What you are asked to do -> Quote the line containing "Cu 9.771 -1.579 2.863" and all lines that follow it in the listing below, exactly as written.

Available records ->
Relaxed point defects in TaZn2Cu3O6 (C2/m)

Each is one defect in a periodic cell, named by the atoms that it adds and removes. Nearby atoms may have rearranged, and its site needn't be the most stable one. Unless it was free, the lattice is the bulk crystal's, which may come from another functional.

Zn in place of one O atom (Cu24O47Ta8Zn17, charge -3, atomic moments summing to 0.8 μB), loosely relaxed in r2SCAN:
96
Lattice="10.709 0 -0.0002 -1.7891 9.2521 5.7826 -1.7891 -9.2521 5.7826" pbc="T T T"
Ta 5.372 -0.045 0.059
Ta 0.107 0.06 0.266
O 9.788 -1.547 1.005
Zn 2.462 -1.394 0.969
O 9.731 1.576 1.002
O 4.54 -1.474 1.095
O 7.114 -0.076 1.058
O 4.75 1.464 1.11
Zn 2.185 0.93 1.913
Cu 9.716 -1.548 2.843
Cu -0.155 1.099 2.792
Cu 7.093 3.18 2.846
Cu 1.762 -3.279 2.913
Cu 7.265 -3.079 2.858
Cu 7.13 -0.092 2.876
Cu 4.412 1.559 2.922
Cu 1.727 3.155 2.926
Cu 3.842 -0.965 2.978
Cu 1.355 -0.783 3.118
O 7.084 -6.06 4.642
O -0.848 -4.614 4.626
O -0.955 1.424 4.586
O -0.833 4.65 4.636
O 1.848 6.05 4.648
O 7.118 6.081 4.64
O 1.638 -6.241 4.687
O 4.489 -4.651 4.663
O 7.083 -3.121 4.683
O -1.076 -1.523 4.68
O 4.474 -1.519 4.739
O 7.139 -0.007 4.703
O 7.107 3.134 4.675
O 4.554 4.619 4.657
O 1.739 -3.145 4.751
O 4.414 1.553 4.775
O 1.75 3.078 4.769
O 1.738 -0.088 4.969
Zn 0.762 -7.997 5.307
Ta 0.834 -4.688 5.629
Ta 6.22 -4.629 5.632
Ta 3.569 -0.034 5.616
Ta 8.908 0.03 5.6
Ta 0.911 4.668 5.558
Zn 6.264 -7.761 5.739
Ta 6.239 4.641 5.662
Zn -1.763 6.217 5.719
Zn 6.313 7.753 5.663
Zn 3.572 -6.214 5.767
Zn 8.891 -6.169 5.794
Zn 3.544 -3.114 5.847
Zn 6.226 1.533 5.824
Zn -1.779 3.084 5.778
Zn 3.568 6.192 5.83
Zn -1.817 -3.035 5.885
Zn 6.25 -1.529 5.894
Zn 0.897 1.538 5.923
Zn 3.555 3.075 5.938
Zn 0.928 -1.541 6.078
O 7.95 4.643 6.749
O 5.422 -6.008 6.81
O 2.549 -4.706 6.766
O 7.905 -4.587 6.768
O 5.396 -3.174 6.782
O 0.038 -3.111 6.78
O -0.221 0.012 6.821
O 5.211 0.011 6.85
O 8.057 1.477 6.761
O 0.028 3.152 6.77
O 5.436 3.177 6.798
O 2.566 4.634 6.798
O 0.047 5.915 6.831
O 5.425 6.025 6.814
O -0.095 -5.747 6.903
O 2.824 -1.503 6.889
O 8.055 -1.405 6.882
O 2.763 1.427 6.871
Cu 2.635 -4.701 8.606
Cu 8.001 -4.563 8.592
Cu 0.033 -3.137 8.614
Cu 5.369 -3.125 8.603
Cu 0.001 -0.056 8.605
Cu 7.818 1.47 8.584
Cu -0.04 3.145 8.611
Cu 5.427 3.057 8.617
Cu 2.555 4.562 8.624
Cu 8.006 4.68 8.579
Cu 2.815 -1.533 8.708
Cu -2.684 -1.386 8.748
Cu 5.427 0.035 8.696
Cu 2.799 1.464 8.697
O 0.344 0.031 10.354
O -2.883 1.502 10.409
O 2.711 -1.515 10.533
O 5.551 0.004 10.537
O 2.724 1.472 10.527
O -2.702 -1.37 10.601

Zn in place of one Ta atom (Cu24O48Ta7Zn17, charge -3), loosely relaxed in r2SCAN:
96
Lattice="10.709 0 -0.0002 -1.7891 9.2521 5.7826 -1.7891 -9.2521 5.7826" pbc="T T T"
O 4.479 -1.484 1.028
O 4.481 1.483 1.028
O 9.78 -1.598 1.062
O 1.787 0 1.087
O 6.983 -0.001 1.102
O 9.776 1.595 1.061
Cu 1.774 -3.076 2.94
Cu 7.144 -3.079 2.895
Cu 9.771 -1.579 2.863
Cu 4.41 -1.53 2.862
Cu 1.811 -0.001 2.888
Cu 7.129 0.002 2.912
Cu 4.412 1.529 2.863
Cu 9.766 1.577 2.862
Cu 1.776 3.079 2.939
Cu 7.143 3.073 2.897
O 7.051 -6.016 4.645
O 7.051 6.013 4.645
O 1.747 -6.063 4.71
O -0.804 -4.607 4.726
O 4.542 -4.618 4.718
O 7.091 -3.126 4.728
O -0.965 -1.459 4.703
O 4.389 -1.457 4.697
O 1.862 -0.001 4.736
O 7.208 0 4.742
O -0.966 1.456 4.702
O 4.39 1.456 4.697
O 7.09 3.124 4.73
O -0.805 4.606 4.727
O 4.542 4.616 4.719
O 1.747 6.062 4.71
O 1.745 -3.12 4.766
O 1.745 3.119 4.765
Zn 0.793 -7.788 5.789
Zn 6.338 -7.788 5.765
Zn 8.919 -6.285 5.781
Zn 3.565 -6.171 5.782
Ta 0.871 -4.662 5.778
Ta 6.26 -4.661 5.779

Answer below ->
Cu 9.771 -1.579 2.863
Cu 4.41 -1.53 2.862
Cu 1.811 -0.001 2.888
Cu 7.129 0.002 2.912
Cu 4.412 1.529 2.863
Cu 9.766 1.577 2.862
Cu 1.776 3.079 2.939
Cu 7.143 3.073 2.897
O 7.051 -6.016 4.645
O 7.051 6.013 4.645
O 1.747 -6.063 4.71
O -0.804 -4.607 4.726
O 4.542 -4.618 4.718
O 7.091 -3.126 4.728
O -0.965 -1.459 4.703
O 4.389 -1.457 4.697
O 1.862 -0.001 4.736
O 7.208 0 4.742
O -0.966 1.456 4.702
O 4.39 1.456 4.697
O 7.09 3.124 4.73
O -0.805 4.606 4.727
O 4.542 4.616 4.719
O 1.747 6.062 4.71
O 1.745 -3.12 4.766
O 1.745 3.119 4.765
Zn 0.793 -7.788 5.789
Zn 6.338 -7.788 5.765
Zn 8.919 -6.285 5.781
Zn 3.565 -6.171 5.782
Ta 0.871 -4.662 5.778
Ta 6.26 -4.661 5.779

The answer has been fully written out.